## Try it
Could you set down exactly the lines of the data below, starting at the one that holds "16. RuRhAlSi (F-43m): ML-r2SCAN" and ending at the one that holds "19. InxGa1−xAs (x", both included, and only those?

## Data for analysis

A fitted model's guesses for real and hypothetical materials (not calculations).

1. SrSO4 (100) surface (Cmce), from the bulk band edges: ML-HSE06 ionisation energy 8.6 eV
2. Al0.125Ga0.875As0.625Sb0.375/In0.75Al0.25As0.625P0.375 interface, strained to In0.625Al0.375As (001): ML-HSE06 + SOC (remark: this method failed a lab check) valence-band edge of Al0.125Ga0.875As0.625Sb0.375 above that of In0.75Al0.25As0.625P0.375 0.6 eV
3. Sc8SbP7 (P-1): ML-r²SCAN+rVV10 bulk modulus B 99 GPa
4. TbAs (100) contact to CoSb3 (110): ML-r²SCAN+rVV10 with HSE06 band edges (remark: this method failed a lab check; 4f levels left out) Ec − EF at the interface 0.7 eV
5. HfPb on amorphous ZrO2: ML-r2SCAN (remark: a learned potential made the glass; this method failed a lab check) effective work function 3.7 eV
6. Tc3Pt gate on a-Al2O3, with 4.5 interfacial O atoms per nm²: ML-r2SCAN (remark: a learned potential made the glass; this method failed a lab check) effective work function 5.2 eV
7. B-terminated aluminium diboride-structured MgB2 (0001) with a Ta (110) overlayer: ML-r²SCAN+rVV10 (remark: this method failed a lab check) W_sep 6.5 J/m²
8. Al2Zn6Si2Hg3Te15 (Amm2), T = 300 K: ML-r²SCAN+rVV10 κL (isotopically pure) 1.3 W m-1 K-1
9. InGaVF6 (P312): ML-r²SCAN+U (remark: without LO-TO splitting) highest phonon wavenumber at q = 0 (without LO–TO splitting) 492 1/cm
10. Ta4Be7AlCo8 (C2/m): ML-r2SCAN formation energy per atom -0.2 eV per atom
11. Pu6MnO12 (R-3): ML-HSE06 predicted electronic band gap 0.2 eV
12. Sc3WB7 (Cmcm): ML-r2SCAN bulk modulus B 212 GPa
13. Cr3Mo3Pt4 (I4/mmm): ML-HSE06 predicted electronic band gap 0.0 eV
14. LaMg2InSi (I4mm): ML-r²SCAN, quasi-harmonic to first order r²SCAN orientation-averaged coefficient of linear thermal expansion at 300 K 14 10⁻⁶/K
15. Mg(N3)2 (P2_1/c): ML-r²SCAN and r²SCAN+rVV10 static dielectric constant κ 5.4
16. RuRhAlSi (F-43m): ML-r2SCAN predicted electronic band gap 0.0 eV
17. Rb2Mg3Cl8 (C2/m): ML-r²SCAN+rVV10 hole effective mass 6 m_0
18. amorphous 44.3SiO2–19.8Al2O3–28.7ZrO2–7.2TiO2 (mol%): ML-r²SCAN+rVV10 (remark: a learned potential made the glass) energy of formation ΔEf -3.2 eV per atom
19. InxGa1−xAs (x = 0.0625)/GaAs interface, strained to GaAs (001): ML-HSE06 + SOC (remark: this method failed a lab check) valence-band edge of In0.0625Ga0.9375As above that of GaAs 0.0 eV
20. ScV3O9 (P2_1/m), Sc on the vanadium site, at the allowed chemical potentials that minimize its formation energy: ML-r²SCAN with HSE06 band edges (remark: further charges may be stable) formation energy with the Fermi level at midgap 3.6 eV
21. LaFeSb2 (101) surface (P4/nmm): ML-RPBE O adsorption energy (RPBE) -1.0 eV
22. PdIn2 (P2/m): ML-r2SCAN formation energy per atom -0.4 eV per atom
23. Li2Ca2US6 (C2/m): ML-r2SCAN optical dielectric constant 5.4
24. amorphous Si81Zr15B4 oxide: ML-r²SCAN with HSE06's shift (remark: a learned potential made the glass; this method failed a lab check) predicted Tauc gap 6.1 eV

## Solution to this problem
16. RuRhAlSi (F-43m): ML-r2SCAN predicted electronic band gap 0.0 eV
17. Rb2Mg3Cl8 (C2/m): ML-r²SCAN+rVV10 hole effective mass 6 m_0
18. amorphous 44.3SiO2–19.8Al2O3–28.7ZrO2–7.2TiO2 (mol%): ML-r²SCAN+rVV10 (remark: a learned potential made the glass) energy of formation ΔEf -3.2 eV per atom
19. InxGa1−xAs (x = 0.0625)/GaAs interface, strained to GaAs (001): ML-HSE06 + SOC (remark: this method failed a lab check) valence-band edge of In0.0625Ga0.9375As above that of GaAs 0.0 eV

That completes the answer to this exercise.